- **Work to complete**
From the entries below, retype only the lines from the one with "H -4.035 1.062 -1.302" through the one with "H 1.087 0.512 -1.2", exactly as written.
──────── Source information
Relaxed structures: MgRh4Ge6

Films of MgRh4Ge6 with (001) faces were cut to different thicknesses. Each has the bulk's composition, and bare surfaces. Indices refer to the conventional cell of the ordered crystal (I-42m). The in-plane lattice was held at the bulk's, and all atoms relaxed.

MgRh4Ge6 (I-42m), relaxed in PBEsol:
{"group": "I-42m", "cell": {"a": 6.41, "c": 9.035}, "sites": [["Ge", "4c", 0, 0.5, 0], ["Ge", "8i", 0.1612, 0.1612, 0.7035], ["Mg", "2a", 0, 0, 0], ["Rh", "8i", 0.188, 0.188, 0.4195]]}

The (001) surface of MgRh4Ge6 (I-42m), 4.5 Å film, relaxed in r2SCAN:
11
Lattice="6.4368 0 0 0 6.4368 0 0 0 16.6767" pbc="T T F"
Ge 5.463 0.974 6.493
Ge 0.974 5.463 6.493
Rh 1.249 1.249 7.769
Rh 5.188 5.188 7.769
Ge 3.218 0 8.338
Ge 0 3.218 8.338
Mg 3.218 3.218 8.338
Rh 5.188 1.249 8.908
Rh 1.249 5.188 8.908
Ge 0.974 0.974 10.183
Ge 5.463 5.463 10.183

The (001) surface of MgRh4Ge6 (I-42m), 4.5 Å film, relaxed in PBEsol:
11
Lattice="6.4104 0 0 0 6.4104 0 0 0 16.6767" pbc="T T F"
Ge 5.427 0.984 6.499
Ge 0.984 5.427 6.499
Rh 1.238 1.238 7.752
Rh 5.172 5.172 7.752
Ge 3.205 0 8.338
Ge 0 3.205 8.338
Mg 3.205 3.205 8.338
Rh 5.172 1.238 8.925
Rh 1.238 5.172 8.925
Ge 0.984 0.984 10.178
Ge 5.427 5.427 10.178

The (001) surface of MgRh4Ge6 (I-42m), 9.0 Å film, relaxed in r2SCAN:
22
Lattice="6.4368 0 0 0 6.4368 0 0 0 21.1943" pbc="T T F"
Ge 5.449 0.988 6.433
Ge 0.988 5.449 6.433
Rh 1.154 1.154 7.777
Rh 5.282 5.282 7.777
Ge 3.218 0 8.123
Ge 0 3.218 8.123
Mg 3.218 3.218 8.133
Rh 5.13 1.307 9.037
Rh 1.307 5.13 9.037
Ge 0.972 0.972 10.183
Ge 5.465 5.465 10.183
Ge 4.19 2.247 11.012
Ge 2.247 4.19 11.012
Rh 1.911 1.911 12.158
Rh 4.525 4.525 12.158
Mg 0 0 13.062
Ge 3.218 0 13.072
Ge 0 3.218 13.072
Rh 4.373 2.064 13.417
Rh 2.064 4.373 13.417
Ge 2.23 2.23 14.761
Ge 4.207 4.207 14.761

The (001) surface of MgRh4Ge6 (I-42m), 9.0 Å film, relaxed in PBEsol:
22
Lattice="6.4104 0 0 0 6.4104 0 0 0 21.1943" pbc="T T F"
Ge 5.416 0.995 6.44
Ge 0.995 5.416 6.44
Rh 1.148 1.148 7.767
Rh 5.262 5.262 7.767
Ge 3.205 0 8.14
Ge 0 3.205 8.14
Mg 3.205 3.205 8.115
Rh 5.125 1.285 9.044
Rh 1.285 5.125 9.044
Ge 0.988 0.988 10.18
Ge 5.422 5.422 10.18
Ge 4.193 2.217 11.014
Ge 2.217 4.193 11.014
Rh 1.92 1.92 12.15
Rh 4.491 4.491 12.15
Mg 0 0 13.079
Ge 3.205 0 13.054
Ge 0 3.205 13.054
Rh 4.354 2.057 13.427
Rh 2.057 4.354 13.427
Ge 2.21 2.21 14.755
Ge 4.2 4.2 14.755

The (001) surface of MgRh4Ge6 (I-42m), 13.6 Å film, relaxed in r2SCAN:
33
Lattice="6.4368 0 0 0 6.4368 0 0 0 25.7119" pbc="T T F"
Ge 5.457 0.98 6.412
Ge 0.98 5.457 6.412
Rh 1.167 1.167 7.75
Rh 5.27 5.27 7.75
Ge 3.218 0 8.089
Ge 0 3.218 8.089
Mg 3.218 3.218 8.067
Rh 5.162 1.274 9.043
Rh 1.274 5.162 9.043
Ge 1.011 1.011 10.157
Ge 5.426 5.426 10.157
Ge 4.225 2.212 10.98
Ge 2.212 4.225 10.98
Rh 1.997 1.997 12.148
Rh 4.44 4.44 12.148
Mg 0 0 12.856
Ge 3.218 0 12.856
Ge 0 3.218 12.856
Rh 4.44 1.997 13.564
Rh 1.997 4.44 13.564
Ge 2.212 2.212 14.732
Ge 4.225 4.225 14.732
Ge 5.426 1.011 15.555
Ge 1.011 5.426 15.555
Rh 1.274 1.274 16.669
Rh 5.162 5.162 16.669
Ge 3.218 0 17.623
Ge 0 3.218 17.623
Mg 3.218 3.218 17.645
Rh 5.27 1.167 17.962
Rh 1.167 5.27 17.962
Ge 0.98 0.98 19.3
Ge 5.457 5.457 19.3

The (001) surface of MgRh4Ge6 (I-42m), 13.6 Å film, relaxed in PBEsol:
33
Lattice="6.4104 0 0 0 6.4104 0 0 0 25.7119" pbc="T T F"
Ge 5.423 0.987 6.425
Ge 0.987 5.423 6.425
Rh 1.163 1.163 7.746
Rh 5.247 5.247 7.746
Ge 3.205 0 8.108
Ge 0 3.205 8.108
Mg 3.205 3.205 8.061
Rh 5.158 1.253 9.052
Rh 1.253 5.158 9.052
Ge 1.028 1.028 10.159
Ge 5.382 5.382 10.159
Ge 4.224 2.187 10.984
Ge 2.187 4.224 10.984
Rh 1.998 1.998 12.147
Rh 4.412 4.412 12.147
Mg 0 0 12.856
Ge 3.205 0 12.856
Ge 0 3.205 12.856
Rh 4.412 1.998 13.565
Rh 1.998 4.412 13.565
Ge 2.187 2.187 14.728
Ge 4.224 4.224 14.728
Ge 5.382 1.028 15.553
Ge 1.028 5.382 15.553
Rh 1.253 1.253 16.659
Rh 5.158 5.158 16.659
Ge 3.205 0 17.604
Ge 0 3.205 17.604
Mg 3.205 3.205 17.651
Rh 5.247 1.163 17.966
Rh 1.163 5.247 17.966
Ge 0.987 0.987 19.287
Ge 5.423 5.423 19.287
────────────────
──────── Source information
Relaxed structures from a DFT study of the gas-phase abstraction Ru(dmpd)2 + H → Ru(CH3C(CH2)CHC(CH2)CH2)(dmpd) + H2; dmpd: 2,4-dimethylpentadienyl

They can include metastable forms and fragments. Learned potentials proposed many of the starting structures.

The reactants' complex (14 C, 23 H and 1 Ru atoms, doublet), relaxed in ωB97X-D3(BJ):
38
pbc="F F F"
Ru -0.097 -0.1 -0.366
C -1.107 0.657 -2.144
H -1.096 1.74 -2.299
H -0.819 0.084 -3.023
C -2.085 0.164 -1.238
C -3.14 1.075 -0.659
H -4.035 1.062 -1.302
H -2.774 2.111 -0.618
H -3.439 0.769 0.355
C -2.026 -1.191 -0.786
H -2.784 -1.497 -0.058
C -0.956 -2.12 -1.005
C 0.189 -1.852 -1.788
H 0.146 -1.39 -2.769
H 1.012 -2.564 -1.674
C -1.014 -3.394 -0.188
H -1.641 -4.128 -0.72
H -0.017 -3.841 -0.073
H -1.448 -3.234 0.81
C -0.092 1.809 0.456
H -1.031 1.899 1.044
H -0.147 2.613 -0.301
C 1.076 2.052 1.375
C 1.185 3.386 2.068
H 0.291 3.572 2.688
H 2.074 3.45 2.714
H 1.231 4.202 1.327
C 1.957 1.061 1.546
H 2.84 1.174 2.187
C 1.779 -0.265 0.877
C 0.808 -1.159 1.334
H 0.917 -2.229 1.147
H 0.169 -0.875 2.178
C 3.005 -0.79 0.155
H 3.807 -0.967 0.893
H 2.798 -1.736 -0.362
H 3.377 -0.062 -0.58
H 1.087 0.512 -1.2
────────────────
──────── Source information
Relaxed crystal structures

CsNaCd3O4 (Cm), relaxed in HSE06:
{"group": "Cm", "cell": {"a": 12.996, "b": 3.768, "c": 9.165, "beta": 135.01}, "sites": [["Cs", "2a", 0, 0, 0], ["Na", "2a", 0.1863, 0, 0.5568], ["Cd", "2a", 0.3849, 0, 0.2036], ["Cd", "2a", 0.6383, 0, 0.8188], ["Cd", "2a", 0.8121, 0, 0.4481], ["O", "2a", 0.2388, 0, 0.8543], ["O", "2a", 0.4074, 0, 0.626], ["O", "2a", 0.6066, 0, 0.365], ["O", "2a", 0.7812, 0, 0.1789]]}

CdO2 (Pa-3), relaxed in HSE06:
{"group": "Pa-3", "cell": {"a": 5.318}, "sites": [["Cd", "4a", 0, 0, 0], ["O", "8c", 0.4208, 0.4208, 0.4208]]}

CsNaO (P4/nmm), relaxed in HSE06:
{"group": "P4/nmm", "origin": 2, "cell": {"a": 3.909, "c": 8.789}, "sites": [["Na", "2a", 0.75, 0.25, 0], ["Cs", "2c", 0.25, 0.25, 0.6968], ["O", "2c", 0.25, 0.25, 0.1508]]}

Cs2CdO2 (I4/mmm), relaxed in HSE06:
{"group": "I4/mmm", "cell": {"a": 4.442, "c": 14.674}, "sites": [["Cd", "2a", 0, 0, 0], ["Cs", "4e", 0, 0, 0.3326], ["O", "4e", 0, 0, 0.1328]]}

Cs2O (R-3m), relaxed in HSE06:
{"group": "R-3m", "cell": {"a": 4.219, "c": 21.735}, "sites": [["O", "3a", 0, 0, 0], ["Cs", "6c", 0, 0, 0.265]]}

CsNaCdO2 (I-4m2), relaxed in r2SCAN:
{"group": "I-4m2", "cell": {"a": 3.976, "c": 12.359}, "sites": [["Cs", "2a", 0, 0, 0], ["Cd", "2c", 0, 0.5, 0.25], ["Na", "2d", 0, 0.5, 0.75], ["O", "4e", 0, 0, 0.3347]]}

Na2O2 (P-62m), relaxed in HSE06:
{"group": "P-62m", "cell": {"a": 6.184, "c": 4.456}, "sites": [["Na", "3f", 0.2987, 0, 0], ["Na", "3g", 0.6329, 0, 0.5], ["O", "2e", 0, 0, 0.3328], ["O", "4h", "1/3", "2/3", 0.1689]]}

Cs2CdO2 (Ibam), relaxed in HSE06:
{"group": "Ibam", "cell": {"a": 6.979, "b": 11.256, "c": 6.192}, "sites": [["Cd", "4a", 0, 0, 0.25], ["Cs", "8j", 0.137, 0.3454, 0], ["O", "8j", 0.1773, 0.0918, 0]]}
────────────────
- **Task response**
H -4.035 1.062 -1.302
H -2.774 2.111 -0.618
H -3.439 0.769 0.355
C -2.026 -1.191 -0.786
H -2.784 -1.497 -0.058
C -0.956 -2.12 -1.005
C 0.189 -1.852 -1.788
H 0.146 -1.39 -2.769
H 1.012 -2.564 -1.674
C -1.014 -3.394 -0.188
H -1.641 -4.128 -0.72
H -0.017 -3.841 -0.073
H -1.448 -3.234 0.81
C -0.092 1.809 0.456
H -1.031 1.899 1.044
H -0.147 2.613 -0.301
C 1.076 2.052 1.375
C 1.185 3.386 2.068
H 0.291 3.572 2.688
H 2.074 3.45 2.714
H 1.231 4.202 1.327
C 1.957 1.061 1.546
H 2.84 1.174 2.187
C 1.779 -0.265 0.877
C 0.808 -1.159 1.334
H 0.917 -2.229 1.147
H 0.169 -0.875 2.178
C 3.005 -0.79 0.155
H 3.807 -0.967 0.893
H 2.798 -1.736 -0.362
H 3.377 -0.062 -0.58
H 1.087 0.512 -1.2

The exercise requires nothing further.